■ WORK TO BE COMPLETED
With both ends included, repeat exactly the lines of the entries below from the one containing "ML-r2SCAN results" down to the one containing "tetragonal RhAg (101)", and no others.

■ Records drawn from a dataset
════════
# Output of a DFT surrogate for possibly hypothetical materials (not simulated directly)

With an ML model of a learned potential, we obtain for amorphous Sr50Si19Ta16Ti15 oxide a mass density ρ_m of 4.7 g cm⁻³.

With ML-r2SCAN, we obtain for the Mo3Pt/a-ZrO2 interface, with 2 O/nm² at the interface (remark: a learned potential made the glass) an unrelaxed W_sep of 3.2 J/m^2.

With an ML model of a learned potential, we obtain for a-Mg0.63Si0.2Sc0.17O1.285 a mass density ρ_m of 3.1 g cm⁻³.

With ML-PBEsol, we obtain for Fe3CoIr2 (P-3m1, No. 164) a G of 112 GPa.

Calculations on a-Hf0.66B0.26Ti0.08O1.87 with ML-r²SCAN with HSE06's shift (remark: a learned potential made the glass; this method failed a lab check) yield a predicted E_g (Tauc) of 4.4 eV.

Calculations on amorphous La0.5Si0.5Te1.27N0.32 on GaN with ML-r²SCAN with hybrid band edges (remark: a learned potential made the glass; this method failed a lab check) yield a conduction band offset (CBO, barrier for electrons) of 1.1 eV.

Calculations on NaSnS2 (R-3m) with ML-r²SCAN+rVV10 yield a G of 28 GPa.

Calculations on a Pb(111)/KTaO3(110) stack with ML-r²SCAN+rVV10 with HSE06 band edges yield an n-SBH of -0.5 eV.

With ML-r²SCAN+rVV10, we obtain for amorphous Y46Lu29B13W12 oxide (remark: a learned potential made the glass) a material density of 6.4 g cm⁻³.

Calculations on the point defect P_Na in NaCu15P16N32 (I-4, No. 82) (in the growth that favours it most) with ML-r²SCAN with HSE06 band edges (remark: further charges may be stable) yield a ΔH_f (E_F = E_VBM + E_g/2) of 4.5 eV.

Calculations on Os(0001) on KCl(110) (rock salt structure) with ML-r²SCAN+rVV10 (remark: this method failed a lab check) yield an interfacial work of separation of 0.5 J/m^2.

Calculations on H13C20BrN3ClO (P-1, No. 2) with ML-r²SCAN+rVV10 yield a bulk modulus K of 14 GPa.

# Predictions of a model fitted to DFT for known or invented materials (not simulated directly)

Calculations on amorphous Sc0.54Al0.46O1.5 with ML-r²SCAN+rVV10 (remark: a learned potential made the glass) yield a per-atom formation energy of -3.53 eV/atom. Calculations on amorphous Sb9Te62P29 with ML-r²SCAN+rVV10 (remark: a learned potential made the glass) yield a per-atom formation energy of 0.13 eV/atom. Calculations on amorphous Sb10Ge5S64Se21 with ML-r²SCAN+rVV10 (remark: a learned potential made the glass) yield a per-atom formation energy of 0.00 eV/atom. With ML-r²SCAN+rVV10, we obtain for amorphous Ag23S40Te37 (remark: a learned potential made the glass) a per-atom formation energy of 0.08 eV/atom. Calculations on amorphous In0.53Ga0.35Sn0.12O1.56 with ML-r²SCAN+rVV10 (remark: a learned potential made the glass) yield a per-atom formation energy of -1.85 eV/atom. Calculations on amorphous Ta2O5-Al2O3 (42 mol% Al2O3, balance Ta2O5) with ML-r²SCAN+rVV10 (remark: a learned potential made the glass) yield a per-atom formation energy of -3.09 eV/atom. Calculations on amorphous Sn67Mg22Ga11 oxide with ML-r²SCAN+rVV10 (remark: a learned potential made the glass) yield a per-atom formation energy of -1.98 eV/atom. With ML-r²SCAN+rVV10, we obtain for amorphous Al2O3-P2O5-TiO2 (32.1 mol% P2O5 and 16.5 mol% TiO2, balance Al2O3) (remark: a learned potential made the glass) a per-atom formation energy of -2.95 eV/atom. Calculations on amorphous Si0.65Al0.27B0.08OxNy (N/(N+O) = 0.22) with ML-r²SCAN+rVV10 (remark: a learned potential made the glass) yield a per-atom formation energy of -2.49 eV/atom. With ML-r2SCAN meta-GGA, we obtain for amorphous Fe79N21 (remark: a learned potential made the glass) a per-atom formation energy of 0.05 eV/atom. With ML-r²SCAN+rVV10, we obtain for amorphous C93Fe4N3 (ρ = 3.268 g/cm³) (remark: a learned potential made the glass) a per-atom formation energy of 0.57 eV/atom. With ML-r²SCAN+rVV10, we obtain for amorphous TeO2-ZnO-HfO2 (31 mol% ZnO and 11 mol% HfO2, balance TeO2) (remark: a learned potential made the glass) a per-atom formation energy of -1.55 eV/atom. Calculations on amorphous HfO2-B2O3 (27.4 mol% B2O3, balance HfO2) with ML-r²SCAN+rVV10 (remark: a learned potential made the glass) yield a per-atom formation energy of -3.27 eV/atom. Calculations on amorphous SiO2-Na2O-B2O3 (24.8 mol% Na2O and 5.9 mol% B2O3, balance SiO2) with ML-r²SCAN+rVV10 (remark: a learned potential made the glass) yield a per-atom formation energy of -2.73 eV/atom. Calculations on amorphous Sb4Te84Ti12 with ML-r²SCAN+rVV10 (remark: a learned potential made the glass) yield a per-atom formation energy of -0.06 eV/atom. Calculations on amorphous BaO-In2O3-TiO2 (21.2 mol% In2O3 and 10.9 mol% TiO2, balance BaO) with ML-r²SCAN+rVV10 (remark: a learned potential made the glass) yield a per-atom formation energy of -2.60 eV/atom.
Predictions of a model fitted to DFT for possibly hypothetical materials (not calculations)

With ML-r²SCAN shifted to the HSE06 gap, we obtain for Ba2ThO4 (P4122) an Abbe value of 36.2. With ML-r²SCAN shifted to the HSE06 gap, we obtain for Rb2PtTe3O12 (R-3m) an Abbe value of 21.2. With ML-r²SCAN shifted to the HSE06 gap, we obtain for CaZn4(Se2S4)(Se2S5)2(SeS3)2 (P2/m) an Abbe value of 7.0. Calculations on Ca2FeO3F (P4/nmm) with ML-r²SCAN+U shifted to the HSE06 gap yield an Abbe value of 24.9. With ML-r²SCAN shifted to the HSE06 gap, we obtain for Sr21O6(OH)14Cl16 (R32) an Abbe value of 52.5. Calculations on Zn(NH3)SiO3 (Pna21) with ML-r²SCAN+rVV10 shifted to the HSE06 gap yield an Abbe value of 69. Calculations on Cs2Ag(BF4)F2 (P1) with ML-r²SCAN shifted to the HSE06 gap yield an Abbe value of 80. Calculations on KSr3CoTe3S11 (R-3m) with ML-r²SCAN+rVV10 shifted to the HSE06 gap yield an Abbe value of 6.17.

# Values estimated by a neural network (not first-principles results)

formula & space group & system & theory & remark & defect formation energy at mid-gap [eV] \\
\hline
GeSr₂Te₄ & Ama2, orthorhombic & F on the Te site, in the growth that favours it most & ML-r2SCAN+rVV10 with HSE06 band edges & further charges may be stable & 1.48 \\
CaAg2O2 & P-3m1 & Ag vacancy, in the growth that favours it most & ML-r2SCAN with HSE06 band edges & further charges may be stable & 0.79 \\
Ag3PSe4 & Pmn21 & N on Se's site, in the growth that favours it most & ML-r2SCAN with HSE06 band edges & further charges may be stable & 2.29 \\
CdMgSeTe & R3m, rhombohedral & F on the Te site, in the growth that favours it most & ML-r2SCAN+rVV10 with HSE06 band edges & further charges may be stable & 1.71 \\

# Surrogate-model predictions for known or invented materials (not calculations)

## neodymium thulium telluride NdTm₃Te₆ (#11), at 300 K
ML-r2SCAN results
isotope-pure lattice thermal conductivity (LTC): 1.69 W/(m·K)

The (130) surface of LaSr2GeN (Cmcm) was studied in ML-r2SCAN meta-GGA, where its surface energy γ equals 0.66 J m⁻².
Within ML-r2SCAN meta-GGA, rhombohedral Sc₂N (0001) (R3̄m) is found to have a surface energy γ of 1.42 J m⁻².
Within ML-r2SCAN meta-GGA, the (01-15) surface of La2Si4Ni2PdPt (R32) is found to have a surface energy γ of 1.32 J m⁻².
The (0001) surface of CeMoF6 (P312) was studied in ML-r2SCAN+U+rVV10, where its surface energy γ equals 0.66 J m⁻².
tetragonal RhAg (101) (P4/mmm) was studied in ML-r2SCAN meta-GGA, where its surface energy γ equals 1.39 J m⁻².
The (111) surface of Fe2CoPt2 (C2/m) was studied in ML-r2SCAN meta-GGA, where its surface energy γ equals 2.08 J m⁻².
Within ML-r2SCAN+U+rVV10, triclinic FeO(OH)·H₂O (011̄) (P1) is found to have a surface energy γ of 0.65 J m⁻².
Within ML-r2SCAN meta-GGA, orthorhombic Hf₄NiPt₃ (100) (Pmm2) is found to have a surface energy γ of 1.95 J m⁻².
════════
■ TASK RESPONSE
ML-r2SCAN results
isotope-pure lattice thermal conductivity (LTC): 1.69 W/(m·K)

The (130) surface of LaSr2GeN (Cmcm) was studied in ML-r2SCAN meta-GGA, where its surface energy γ equals 0.66 J m⁻².
Within ML-r2SCAN meta-GGA, rhombohedral Sc₂N (0001) (R3̄m) is found to have a surface energy γ of 1.42 J m⁻².
Within ML-r2SCAN meta-GGA, the (01-15) surface of La2Si4Ni2PdPt (R32) is found to have a surface energy γ of 1.32 J m⁻².
The (0001) surface of CeMoF6 (P312) was studied in ML-r2SCAN+U+rVV10, where its surface energy γ equals 0.66 J m⁻².
tetragonal RhAg (101) (P4/mmm) was studied in ML-r2SCAN meta-GGA, where its surface energy γ equals 1.39 J m⁻².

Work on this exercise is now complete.